* What to produce *
Repeat the stretch of entries below from the line with "Within DFT-r2SCAN, Mg-doped" through the line with "Within DFT-r2SCAN, Bi-substituted". Include both ends and add nothing.
- - - -
Within TASK on r²SCAN+rVV10 geometries, 2H-WSe2 (P63/mmc) with As on 6.25% of the Se sites (2.0×10²¹ cm⁻³) (bulk layered crystal, periodic array of neutral dopants, at the undoped r2SCAN+rVV10 lattice, no spin-orbit coupling) (remark: not checked against measurements) is found to have an energy shift of the top of the valence band on doping, with the cores of the host atoms lined up of 0.240 eV, a spectral weight retained by the valence band edge of 88 %, an arsenic character of the valence band edge of 8.1 %, a host-core-aligned shift of the conduction band minimum (CBM) with doping of 0.061 eV, a conduction-band-edge spectral weight after doping of 95 % and a projection of the CBM state onto As of 0.5 %.
Within TASK on r²SCAN geometries, Si3Ge (P-4m2) with P on 2.08% of the Si sites (7.5×10²⁰ cm⁻³) (ordered alloy, periodic array of neutral dopants, site beside 4 Si, at the undoped r2SCAN lattice, site symmetry -42m, no spin-orbit coupling) (remark: not checked against measurements; another form is close in energy, and other methods may prefer it) is found to have an energy shift of the top of the valence band on doping, with the cores of the host atoms lined up of -0.062 eV, a spectral weight retained by the valence band edge of 99 %, a phosphorus character of the valence band edge of 1.4 %, a host-core-aligned shift of the conduction band minimum (CBM) with doping of -0.049 eV, a conduction-band-edge spectral weight after doping of 100 % and a projection of the CBM state onto P of 1.2 %.
Within DFT-r2SCAN, Mg-doped GaAs (F-43m, 8.1×10²⁰ cm⁻³, 3.7% of Ga sites substituted) (non-SOC calculation, ordered array of neutral impurities, host at its undoped r2SCAN lattice constants) (remark: not checked against measurements) is found to have an energy shift of the top of the valence band on doping, with the cores of the host atoms lined up of 0.068 eV, a spectral weight retained by the valence band edge of 96 %, a magnesium character of the valence band edge of 0.6 %, a host-core-aligned shift of the conduction band minimum (CBM) with doping of 0.070 eV, a conduction-band-edge spectral weight after doping of 93 % and a projection of the CBM state onto Mg of 0.1 %.
Bi-doped SiGe (F-43m, 3.7×10²⁰ cm⁻³, 1.56% of Si sites substituted) (atomically ordered alloy, neutral dopants on a regular lattice, r2SCAN cell of the dopant-free crystal, SOC off) was studied in LAK on r²SCAN geometries (remark: not checked against measurements), where its energy shift of the top of the valence band on doping, with the cores of the host atoms lined up equals -0.010 eV, its spectral weight retained by the valence band edge equals 99 %, its bismuth character of the valence band edge equals 1.5 %, its host-core-aligned shift of the conduction band minimum (CBM) with doping equals -0.047 eV, its conduction-band-edge spectral weight after doping equals 89 % and its projection of the CBM state onto Bi equals 4.2 %.
Within DFT-r2SCAN, Bi-substituted 3C-SiC (F-43m) at a doping level of 1.5×10²¹ atoms/cm³ (3.12% of Si lattice positions) (non-SOC calculation, ordered array of neutral impurities, host at its undoped r2SCAN lattice constants) (remark: not checked against measurements) is found to have an energy shift of the top of the valence band on doping, with the cores of the host atoms lined up of -0.059 eV, a spectral weight retained by the valence band edge of 96 %, a bismuth character of the valence band edge of 1.7 %, a host-core-aligned shift of the conduction band minimum (CBM) with doping of -0.038 eV, a conduction-band-edge spectral weight after doping of 97 % and a projection of the CBM state onto Bi of 5.2 %.
Within DFT-r2SCAN, cubic In₂O₃ (Ia-3) doped with 1.9×10²¹ cm⁻³ Ta (6.25% of the In sites) (periodically repeated neutral dopants, site with 6 O neighbors and point symmetry 2, r2SCAN lattice constants of the pristine host, no SOC) (remark: not checked against measurements; another form is close in energy, and other methods may prefer it; its carriers just fill a band of the ordered array, and might be free in a random alloy) is found to have an energy shift of the top of the valence band on doping, with the cores of the host atoms lined up of -0.184 eV, a spectral weight retained by the valence band edge of 84 %, a tantalum character of the valence band edge of 0.2 %, a host-core-aligned shift of the conduction band minimum (CBM) with doping of -0.014 eV, a conduction-band-edge spectral weight after doping of 98 % and a projection of the CBM state onto Ta of 1.4 %.
Within TASK on r²SCAN geometries, Ge-substituted β-Ga₂O₃ (C2/m, Ge on Ga sites, Ge/(Ge+Ga) = 8.33 at.%, 3.2×10²¹ cm⁻³) (neutral dopant in a periodic supercell, site coordinated by 4 O, undoped r2SCAN lattice parameters, C_s site symmetry, without SOC) (remark: not checked against measurements; another form is close in energy, and other methods may prefer it) is found to have an energy shift of the top of the valence band on doping, with the cores of the host atoms lined up of -0.092 eV, a spectral weight retained by the valence band edge of 96 %, a germanium character of the valence band edge of 0.2 %, a host-core-aligned shift of the conduction band minimum (CBM) with doping of -0.493 eV, a conduction-band-edge spectral weight after doping of 91 % and a projection of the CBM state onto Ge of 13 %.
Within TASK on r²SCAN geometries, heavily Y-doped In₂O₃ (Ia-3) with 3.12% substitution on the In sublattice (9.5×10²⁰ cm⁻³) (periodically repeated neutral dopants, site with 6 O neighbors and point symmetry 2, r2SCAN lattice constants of the pristine host, no SOC) (remark: not checked against measurements; another form is close in energy, and other methods may prefer it) is found to have an energy shift of the top of the valence band on doping, with the cores of the host atoms lined up of -0.016 eV, a spectral weight retained by the valence band edge of 97 %, an yttrium character of the valence band edge of 0.1 %, a host-core-aligned shift of the conduction band minimum (CBM) with doping of 0.097 eV, a conduction-band-edge spectral weight after doping of 96 % and a projection of the CBM state onto Y of 0.6 %.
Within DFT-r2SCAN, InAs (F-43m) with Mg on 3.7% of the In sites (6.6×10²⁰ cm⁻³) (periodic array of neutral dopants, at the undoped r2SCAN+rVV10 lattice, no spin-orbit coupling) (remark: not checked against measurements) is found to have an energy shift of the top of the valence band on doping, with the cores of the host atoms lined up of 0.030 eV, a spectral weight retained by the valence band edge of 99 %, a magnesium character of the valence band edge of 0.3 %, a host-core-aligned shift of the conduction band minimum (CBM) with doping of 0.106 eV, a conduction-band-edge spectral weight after doping of 97 % and a projection of the CBM state onto Mg of 0.4 %.
Se-doped InP (F-43m, 7.3×10²⁰ cm⁻³, 3.7% of P sites substituted) (periodic doping, neutral charge state, lattice vectors held at pristine r2SCAN+rVV10 values, SOC off) was studied in DFT-r2SCAN (remark: not checked against measurements), where its energy shift of the top of the valence band on doping, with the cores of the host atoms lined up equals -0.062 eV, its spectral weight retained by the valence band edge equals 98 %, its selenium character of the valence band edge equals 1.6 %, its host-core-aligned shift of the conduction band minimum (CBM) with doping equals -0.099 eV, its conduction-band-edge spectral weight after doping equals 97 % and its projection of the CBM state onto Se equals 2.1 %.
Within DFT-r2SCAN, In2O3 (Ia-3) with Ti on 3.12% of the In sites (9.5×10²⁰ cm⁻³) (periodic array of neutral dopants, site beside 6 O, at the undoped r2SCAN lattice, site symmetry 2, no spin-orbit coupling) (remark: not checked against measurements; another form is close in energy, and other methods may prefer it) is found to have an energy shift of the top of the valence band on doping, with the cores of the host atoms lined up of -0.032 eV, a spectral weight retained by the valence band edge of 92 %, a titanium character of the valence band edge of 0.1 %, a host-core-aligned shift of the conduction band minimum (CBM) with doping of 0.043 eV, a conduction-band-edge spectral weight after doping of 98 % and a projection of the CBM state onto Ti of 0.5 %.
2H-MoS2 (P63/mmc) with V on 4.17% of the Mo sites (7.7×10²⁰ cm⁻³) (bulk layered crystal, periodic array of neutral dopants, at the undoped r2SCAN+rVV10 lattice, no spin-orbit coupling) was studied in LAK on r²SCAN+rVV10 geometries (remark: not checked against measurements), where its energy shift of the top of the valence band on doping, with the cores of the host atoms lined up equals 0.093 eV, its spectral weight retained by the valence band edge equals 96 %, its vanadium character of the valence band edge equals 5.5 %, its host-core-aligned shift of the conduction band minimum (CBM) with doping equals 0.040 eV, its conduction-band-edge spectral weight after doping equals 98 % and its projection of the CBM state onto V equals 0.9 %.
- - - -
* Response to the task *
Within DFT-r2SCAN, Mg-doped GaAs (F-43m, 8.1×10²⁰ cm⁻³, 3.7% of Ga sites substituted) (non-SOC calculation, ordered array of neutral impurities, host at its undoped r2SCAN lattice constants) (remark: not checked against measurements) is found to have an energy shift of the top of the valence band on doping, with the cores of the host atoms lined up of 0.068 eV, a spectral weight retained by the valence band edge of 96 %, a magnesium character of the valence band edge of 0.6 %, a host-core-aligned shift of the conduction band minimum (CBM) with doping of 0.070 eV, a conduction-band-edge spectral weight after doping of 93 % and a projection of the CBM state onto Mg of 0.1 %.
Bi-doped SiGe (F-43m, 3.7×10²⁰ cm⁻³, 1.56% of Si sites substituted) (atomically ordered alloy, neutral dopants on a regular lattice, r2SCAN cell of the dopant-free crystal, SOC off) was studied in LAK on r²SCAN geometries (remark: not checked against measurements), where its energy shift of the top of the valence band on doping, with the cores of the host atoms lined up equals -0.010 eV, its spectral weight retained by the valence band edge equals 99 %, its bismuth character of the valence band edge equals 1.5 %, its host-core-aligned shift of the conduction band minimum (CBM) with doping equals -0.047 eV, its conduction-band-edge spectral weight after doping equals 89 % and its projection of the CBM state onto Bi equals 4.2 %.
Within DFT-r2SCAN, Bi-substituted 3C-SiC (F-43m) at a doping level of 1.5×10²¹ atoms/cm³ (3.12% of Si lattice positions) (non-SOC calculation, ordered array of neutral impurities, host at its undoped r2SCAN lattice constants) (remark: not checked against measurements) is found to have an energy shift of the top of the valence band on doping, with the cores of the host atoms lined up of -0.059 eV, a spectral weight retained by the valence band edge of 96 %, a bismuth character of the valence band edge of 1.7 %, a host-core-aligned shift of the conduction band minimum (CBM) with doping of -0.038 eV, a conduction-band-edge spectral weight after doping of 97 % and a projection of the CBM state onto Bi of 5.2 %.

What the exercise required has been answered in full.